## TRY IT
Please show every line from the entries that carries the word "Pnma".

(Beginning of ENTRIES SHOWN)

First-principles data

Within r2SCAN+rVV10 with HSE06 band edges, the ScTaO<sub>4</sub>(110)/GdAlO<sub>3</sub>(100) interface (remark: 4f levels left out) is found to have a valence offset (film less substrate) of 0.614 eV and a conduction offset (film less substrate) of -0.430 eV.
Fm-3m LiI(100) on Fm-3m RbH(100) was studied in r2SCAN+rVV10 with HSE06 band edges, where its valence offset (film less substrate) equals -1.11 eV and its conduction offset (film less substrate) equals -0.0500 eV.
the Si(100)/La<sub>2</sub>Si<sub>2</sub>O<sub>7</sub>(011) interface, lattice match 2 was studied in r2SCAN+rVV10 with HSE06 band edges, where its valence offset (film less substrate) equals 2.72 eV and its conduction offset (film less substrate) equals -3.11 eV.
Within r2SCAN+rVV10 with HSE06 band edges, Fm-3m BaTe(100) on R-3m RbDyO2(0001) (remark: 4f levels left out) is found to have a valence offset (film less substrate) of -1.32 eV and a conduction offset (film less substrate) of -4.31 eV.
I4/mmm Ba2ZrO4(001) on Fm-3m LiCl(100) was studied in r2SCAN+rVV10 with HSE06 band edges, where its valence offset (film less substrate) equals 2.34 eV and its conduction offset (film less substrate) equals -0.948 eV.
Within r2SCAN+rVV10 with HSE06 band edges, the BeO(10-10)/PbS(100) interface is found to have a valence offset (film less substrate) of -3.65 eV and a conduction offset (film less substrate) of 5.50 eV.
the MgTe(10-10)/PbSe(111) interface was studied in r2SCAN+rVV10 with HSE06 band edges, where its valence offset (film less substrate) equals -1.06 eV and its conduction offset (film less substrate) equals 1.74 eV.
the SnO<sub>2</sub>(100)/HfS<sub>2</sub>(0001) interface was studied in r2SCAN+rVV10 with HSE06 band edges, where its valence offset (film less substrate) equals -2.05 eV and its conduction offset (film less substrate) equals -1.04 eV.
Within r2SCAN+rVV10 with HSE06 band edges, Fm-3m BaF2(111) on I41/a CaWO4(001) is found to have a valence offset (film less substrate) of -1.45 eV and a conduction offset (film less substrate) of 1.80 eV.
Within r2SCAN+rVV10 with HSE06 band edges, the ZnO(11-20)/CdP<sub>2</sub>(100) interface is found to have a valence offset (film less substrate) of -1.77 eV and a conduction offset (film less substrate) of -1.36 eV.
Within r2SCAN+rVV10 with HSE06 band edges, Pna21 ZnSiN2(100) on P63mc GaN(10-10) is found to have a valence offset (film less substrate) of -0.513 eV and a conduction offset (film less substrate) of 1.17 eV.
Within r2SCAN+rVV10 with HSE06 band edges, the CaMg<sub>2</sub>N<sub>2</sub>(0001)/MgAl<sub>2</sub>C<sub>2</sub>(0001) interface is found to have a valence offset (film less substrate) of -1.02 eV and a conduction offset (film less substrate) of -0.245 eV.
Within r2SCAN+rVV10 with HSE06 band edges, the CaS(100)/Rb<sub>2</sub>HgO<sub>2</sub>(001) interface, lattice match 2 is found to have a valence offset (film less substrate) of -0.300 eV and a conduction offset (film less substrate) of -0.297 eV.
Within r2SCAN+rVV10 with HSE06 band edges, the TiO<sub>2</sub>(100) (P4<sub>2</sub>/mnm)/monoclinic ZrO<sub>2</sub>(110) interface is found to have a valence offset (film less substrate) of -0.188 eV and a conduction offset (film less substrate) of -2.01 eV.
a RbLaS2(0001)/BaO2(001) heterostructure, lattice match 3 was studied in r2SCAN+rVV10 with HSE06 band edges, where its valence offset (film less substrate) equals 2.67 eV and its conduction offset (film less substrate) equals 2.24 eV.
Within r2SCAN+rVV10 with HSE06 band edges, P4/nmm LaOCl(001) on P4/nmm PrOI(001) (remark: 4f levels left out) is found to have a valence offset (film less substrate) of -0.815 eV and a conduction offset (film less substrate) of 0.467 eV.
the BiOCl(001)/MgGeP<sub>2</sub>(100) interface was studied in r2SCAN+rVV10 with HSE06 band edges, where its valence offset (film less substrate) equals -2.51 eV and its conduction offset (film less substrate) equals -1.24 eV.
Within r2SCAN+rVV10 with HSE06 band edges, the SrF<sub>2</sub>(110)/CsF(110) interface, lattice match 3 is found to have a valence offset (film less substrate) of -1.68 eV and a conduction offset (film less substrate) of 0.0492 eV.
Fm-3m CaSe(100) on Fm-3m PbSe(100) was studied in r2SCAN+rVV10 with HSE06 band edges, where its valence offset (film less substrate) equals -1.11 eV and its conduction offset (film less substrate) equals 1.42 eV.
Pnma Mg2SiO4(100) on Pmn21 Cu2ZnSiS4(010), fit 2 was studied in r2SCAN+rVV10 with HSE06 band edges, where its valence offset (film less substrate) equals -1.32 eV and its conduction offset (film less substrate) equals 2.76 eV.
Fm-3m NaCl(100) on Fm-3m MgO(100) was studied in r2SCAN+rVV10 with HSE06 band edges, where its valence offset (film less substrate) equals -0.982 eV and its conduction offset (film less substrate) equals -0.989 eV.
Within r2SCAN+rVV10 with HSE06 band edges, the SrF<sub>2</sub>(110)/SrY<sub>2</sub>O<sub>4</sub>(001) interface, lattice match 2 is found to have a valence offset (film less substrate) of -3.62 eV and a conduction offset (film less substrate) of 0.148 eV.
the Te<sub>3</sub>SeO<sub>8</sub>(001)/SnSe(100) (Pnma) interface was studied in r2SCAN+rVV10 with HSE06 band edges, where its valence offset (film less substrate) equals -2.10 eV and its conduction offset (film less substrate) equals 0.830 eV.
Within r2SCAN+rVV10 with HSE06 band edges, a K2PtCl6(111)/Tl2PtCl6(111) heterostructure is found to have a valence offset (film less substrate) of -0.333 eV and a conduction offset (film less substrate) of 0.0312 eV.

(End of ENTRIES SHOWN)

## ANSWER BOX
Pnma Mg2SiO4(100) on Pmn21 Cu2ZnSiS4(010), fit 2 was studied in r2SCAN+rVV10 with HSE06 band edges, where its valence offset (film less substrate) equals -1.32 eV and its conduction offset (film less substrate) equals 2.76 eV.
the Te<sub>3</sub>SeO<sub>8</sub>(001)/SnSe(100) (Pnma) interface was studied in r2SCAN+rVV10 with HSE06 band edges, where its valence offset (film less substrate) equals -2.10 eV and its conduction offset (film less substrate) equals 0.830 eV.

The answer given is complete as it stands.